**Exercise directions**
Both the line below containing "eV per atom" and the line containing "According to ML-DFT-r2SCAN, the (110)", along with every line between them, should be repeated exactly; no other line belongs in the answer.

::: Task data

# Approximate values from a learned model for materials that may not exist

amorphous Si21As21Te58 / ML-r2SCAN+rVV10 (remark: a learned potential made the glass) / formation energy: 0.06 eV/atom
a-Si0.62Al0.38O1.12N0.46 / ML-r2SCAN+rVV10 (remark: a learned potential made the glass) / formation energy: -2.42 eV/atom
amorphous Si65B35 oxynitride with 59% N / ML-r2SCAN+rVV10 (remark: a learned potential made the glass) / formation energy: -1.65 eV/atom
amorphous Te58Ba31Si11 oxide / ML-r2SCAN+rVV10 (remark: a learned potential made the glass) / formation energy: -1.92 eV/atom
a-Si0.56Ca0.44O1.13N0.28 / ML-r2SCAN+rVV10 (remark: a learned potential made the glass) / formation energy: -2.80 eV/atom
a-In2O3–SnO2–HfO2 (37 mol% In2O3, 43.8 mol% SnO2, 19.2 mol% HfO2) / ML-r2SCAN+rVV10 (remark: a learned potential made the glass) / formation energy: -2.07 eV/atom
amorphous Si66Ac34 oxide / ML-r2SCAN+rVV10 (remark: a learned potential made the glass) / formation energy: -3.26 eV/atom
a-Al0.71Si0.29O0.76N0.59 / ML-r2SCAN+rVV10 (remark: a learned potential made the glass) / formation energy: -2.26 eV/atom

At the ML-HSE06 level, amorphous Ta46Si35Y19 oxide (remark: a learned potential made the glass) shows an estimated band gap E<sub>g</sub> including band-tail states of 5.00 eV.

According to ML-r²SCAN, amorphous Ta50Ge31La19 oxynitride with 13% N (remark: a learned potential made the glass) has an estimated band gap E<sub>g</sub> including band-tail states of 3.19 eV.

At the ML-r²SCAN level, Si<sub>33</sub>Ti<sub>2.5</sub>O<sub>51.6</sub>N<sub>12.9</sub> glass (remark: a learned potential made the glass) shows an estimated band gap E<sub>g</sub> including band-tail states of 2.36 eV.

According to ML-HSE06, Si<sub>20.8</sub>La<sub>11.9</sub>Y<sub>5.8</sub>O<sub>48.6</sub>N<sub>12.9</sub> glass (remark: a learned potential made the glass) has an estimated band gap E<sub>g</sub> including band-tail states of 4.53 eV.

According to ML-HSE06, silicon scandium titanium oxide glass (Si<sub>0.62</sub>Sc<sub>0.27</sub>Ti<sub>0.11</sub>O<sub>1.865</sub>) (remark: a learned potential made the glass) has an estimated band gap E<sub>g</sub> including band-tail states of 4.80 eV.

According to ML-r²SCAN, Si<sub>30.8</sub>Al<sub>7.7</sub>O<sub>38.1</sub>N<sub>23.4</sub> glass (remark: a learned potential made the glass) has an estimated band gap E<sub>g</sub> including band-tail states of 3.74 eV.

According to ML-HSE06, Si-Sr-O glass (cation ratio Si:Sr = 96:4) (remark: a learned potential made the glass) has an estimated band gap E<sub>g</sub> including band-tail states of 5.88 eV.

According to ML-HSE06, Te-Se-Si-Ga glass (36 at.% Se, 13 at.% Si and 8 at.% Ga, balance Te) (remark: a learned potential made the glass) has an estimated E<sub>g</sub> (without band tails) of 1.65 eV.

At the ML-r²SCAN level, aluminum silicon lanthanum oxide glass (Al<sub>0.57</sub>Si<sub>0.28</sub>La<sub>0.15</sub>O<sub>1.64</sub>) (remark: a learned potential made the glass) shows an estimated band gap E<sub>g</sub> including band-tail states of 4.26 eV.

At the ML-r²SCAN level, amorphous Si49Y41La10 oxide (remark: a learned potential made the glass) shows an estimated band gap E<sub>g</sub> including band-tail states of 4.58 eV.

At the ML-HSE06 level, amorphous As68Sc32 oxynitride with 26% N (remark: a learned potential made the glass) shows an estimated band gap E<sub>g</sub> including band-tail states of 3.63 eV.

At the ML-r²SCAN level, silicon magnesium titanium oxide glass (Si<sub>0.5</sub>Mg<sub>0.4</sub>Ti<sub>0.1</sub>O<sub>1.6</sub>) (remark: a learned potential made the glass) shows an estimated band gap E<sub>g</sub> including band-tail states of 3.22 eV.

At the ML-r²SCAN level, amorphous Si71As29 oxynitride with 18% N (remark: a learned potential made the glass) shows an estimated band gap E<sub>g</sub> including band-tail states of 3.19 eV.

According to ML-r2SCAN+D3, S-Ge-Se-Si glass (25 at.% Ge, 14 at.% Se and 9 at.% Si, balance S) (remark: a learned potential made the glass) has an estimated E<sub>g</sub> (without band tails) of 2.21 eV.

According to ML-r2SCAN+D3, amorphous Ge21Si11S68 (remark: a learned potential made the glass) has an estimated E<sub>g</sub> (without band tails) of 2.49 eV.

At the ML-r²SCAN level, amorphous Sr51Si30Al13Ti6 oxide (remark: a learned potential made the glass) shows an estimated band gap E<sub>g</sub> including band-tail states of 3.84 eV.

According to ML-HSE06, titanium yttrium silicon oxide glass (Ti<sub>0.35</sub>Y<sub>0.35</sub>Si<sub>0.3</sub>O<sub>1.825</sub>) (remark: a learned potential made the glass) has an estimated band gap E<sub>g</sub> including band-tail states of 4.53 eV.

According to ML-r²SCAN, amorphous As oxynitride with 23% N (remark: a learned potential made the glass) has an estimated band gap E<sub>g</sub> including band-tail states of 2.49 eV.

At the ML-r²SCAN level, Si<sub>21.1</sub>Ti<sub>14.6</sub>O<sub>50.2</sub>N<sub>14.1</sub> glass (remark: a learned potential made the glass) shows an estimated band gap E<sub>g</sub> including band-tail states of 2.11 eV.

According to ML-r²SCAN, amorphous Sb oxynitride with 35% N (remark: a learned potential made the glass) has an estimated band gap E<sub>g</sub> including band-tail states of 1.90 eV.

At the ML-r²SCAN level, Si-Sr-O glass (cation ratio Si:Sr = 79:21) (remark: a learned potential made the glass) shows an estimated band gap E<sub>g</sub> including band-tail states of 4.34 eV.

At the ML-HSE06 level, As-Se-Te-Ge glass (20 at.% Se, 17 at.% Te and 11 at.% Ge, balance As) (remark: a learned potential made the glass) shows an estimated E<sub>g</sub> (without band tails) of 1.66 eV.

At the ML-HSE06 level, amorphous Si71La24Ti5 oxide (remark: a learned potential made the glass) shows an estimated band gap E<sub>g</sub> including band-tail states of 5.26 eV.

At the ML-HSE06 level, Y<sub>18.1</sub>Ge<sub>15.9</sub>Ti<sub>3.8</sub>O<sub>53.5</sub>N<sub>8.7</sub> glass (remark: a learned potential made the glass) shows an estimated band gap E<sub>g</sub> including band-tail states of 4.04 eV.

# Approximate values from a learned model for known or invented materials (not first-principles results)

* Mg2ZnCu6P6 (P-4m2, no. 115): ML-DFT-r2SCAN electronic density of states at the Fermi level N(EF) 0.348 per eV per atom
* manganese silicide (P6/mmm, no. 191): ML-DFT-r2SCAN logarithmic volume derivative of the magnetic moment 1.30
* SmNiBa (P-62m, no. 189): ML-DFT-r2SCAN interband contribution to ε2 at 2 eV 17.4
* glassy Ge0.54Si0.14Te0.32: ML-r2SCAN+rVV10 (remark: a learned potential made the glass) average coordination number 3.4
* Mg2GaSbO6 (R3, no. 146): ML-DFT-r2SCAN highest piezoelectric harvester figure of merit 2.80 GPa
* CsHo2Li3Se5 (Cmcm, no. 63): ML-r2SCAN+rVV10 highest lattice vibrational frequency 412 cm^-1
* Zr5Ga2C3 (R-3m, no. 166): ML-DFT-r2SCAN vF,rms 5.84 ×10⁵ m/s
* Ti4In2Ga5 (P2/m, no. 10): ML-DFT-r2SCAN figure of merit ρλ along the optimal transport axis 21.9 ×10⁻¹⁶ Ω m²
At the ML-DFT-r2SCAN level, trigonal InNb2Hf2SiB(11-21) surface [P31m] shows a surface energy γ of 2.15 J/m².
At the ML-DFT-r2SCAN level, cubic Zn23Y6P(111) surface [Fm-3m] shows a surface energy γ of 1.28 J/m².
At the ML-DFT-r2SCAN level, monoclinic Ti15Al16Cr3GeBi7(001) surface [Cm] shows a surface energy γ of 0.81 J/m².
According to ML-r²SCAN+rVV10, monoclinic Cu2LaTe3(20-1) surface [C2/m] has a surface energy γ of 0.36 J/m².
According to ML-r²SCAN+rVV10, the (010) surface of Ba6Al5Sb4Te3P11 [Cc] has a surface energy γ of 0.72 J/m².
According to ML-r²SCAN+rVV10, monoclinic Sn2HgAs3(101) surface [Cc] has a surface energy γ of 0.51 J/m².
According to ML-DFT-PBEsol, orthorhombic InSc4AsC2(010) surface [Cmcm] has a surface energy γ of 1.02 J/m².
According to ML-DFT-PBEsol, monoclinic Ir2SnO7(010) surface [C2/c] has a surface energy γ of 1.31 J/m².
At the ML-DFT-r2SCAN level, triclinic K2Se2O5(101) surface [P1] shows a surface energy γ of 0.20 J/m².
According to ML-DFT-r2SCAN, the (110) surface of Ta3Mg3C [Fd-3m] has a surface energy γ of 1.77 J/m².
At the ML-DFT-r2SCAN level, tetragonal Pt7ScGe2(101) surface [I4/mmm] shows a surface energy γ of 1.66 J/m².
At the ML-DFT-r2SCAN level, orthorhombic MoSc2BiO8(201) surface [Cmmm] shows a surface energy γ of 0.69 J/m².
According to ML-DFT-r2SCAN, orthorhombic Ga2BiLaO6(130) surface [Imm2] has a surface energy γ of 1.11 J/m².
At the ML-DFT-r2SCAN level, orthorhombic Sc4Ca3Se8(111) surface [Cmcm] shows a surface energy γ of 0.57 J/m².
According to ML-DFT-r2SCAN, tetragonal Al2La3Si3(120) surface [P-4] has a surface energy γ of 1.03 J/m².
According to ML-DFT-r2SCAN, the (021) surface of Cs3SiTe3 [C2/m] has a surface energy γ of 0.19 J/m².
According to ML-DFT-r2SCAN, the (001) surface of Rh7Bi4Te4 [C2/m] has a surface energy γ of 0.42 J/m².
At the ML-DFT-r2SCAN level, orthorhombic Hf2TiZnN4(102) surface [Pmma] shows a surface energy γ of 1.51 J/m².
At the ML-r²SCAN+rVV10 level, trigonal Ba2P2O6(0001) surface [P31m] shows a surface energy γ of 0.51 J/m².
According to ML-r²SCAN+rVV10, monoclinic W6Mo2Bi9Ta17Sr3(112) surface [Cm] has a surface energy γ of 1.49 J/m².
At the ML-DFT-r2SCAN level, cubic NbSc3C4(111) surface [Pm-3m] shows a surface energy γ of 1.66 J/m².
According to ML-DFT-r2SCAN, rhombohedral Bi2Se3O12(0001) surface [R-3] has a surface energy γ of 0.23 J/m².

::::::

**Written reply**
* Mg2ZnCu6P6 (P-4m2, no. 115): ML-DFT-r2SCAN electronic density of states at the Fermi level N(EF) 0.348 per eV per atom
* manganese silicide (P6/mmm, no. 191): ML-DFT-r2SCAN logarithmic volume derivative of the magnetic moment 1.30
* SmNiBa (P-62m, no. 189): ML-DFT-r2SCAN interband contribution to ε2 at 2 eV 17.4
* glassy Ge0.54Si0.14Te0.32: ML-r2SCAN+rVV10 (remark: a learned potential made the glass) average coordination number 3.4
* Mg2GaSbO6 (R3, no. 146): ML-DFT-r2SCAN highest piezoelectric harvester figure of merit 2.80 GPa
* CsHo2Li3Se5 (Cmcm, no. 63): ML-r2SCAN+rVV10 highest lattice vibrational frequency 412 cm^-1
* Zr5Ga2C3 (R-3m, no. 166): ML-DFT-r2SCAN vF,rms 5.84 ×10⁵ m/s
* Ti4In2Ga5 (P2/m, no. 10): ML-DFT-r2SCAN figure of merit ρλ along the optimal transport axis 21.9 ×10⁻¹⁶ Ω m²
At the ML-DFT-r2SCAN level, trigonal InNb2Hf2SiB(11-21) surface [P31m] shows a surface energy γ of 2.15 J/m².
At the ML-DFT-r2SCAN level, cubic Zn23Y6P(111) surface [Fm-3m] shows a surface energy γ of 1.28 J/m².
At the ML-DFT-r2SCAN level, monoclinic Ti15Al16Cr3GeBi7(001) surface [Cm] shows a surface energy γ of 0.81 J/m².
According to ML-r²SCAN+rVV10, monoclinic Cu2LaTe3(20-1) surface [C2/m] has a surface energy γ of 0.36 J/m².
According to ML-r²SCAN+rVV10, the (010) surface of Ba6Al5Sb4Te3P11 [Cc] has a surface energy γ of 0.72 J/m².
According to ML-r²SCAN+rVV10, monoclinic Sn2HgAs3(101) surface [Cc] has a surface energy γ of 0.51 J/m².
According to ML-DFT-PBEsol, orthorhombic InSc4AsC2(010) surface [Cmcm] has a surface energy γ of 1.02 J/m².
According to ML-DFT-PBEsol, monoclinic Ir2SnO7(010) surface [C2/c] has a surface energy γ of 1.31 J/m².
At the ML-DFT-r2SCAN level, triclinic K2Se2O5(101) surface [P1] shows a surface energy γ of 0.20 J/m².
According to ML-DFT-r2SCAN, the (110) surface of Ta3Mg3C [Fd-3m] has a surface energy γ of 1.77 J/m².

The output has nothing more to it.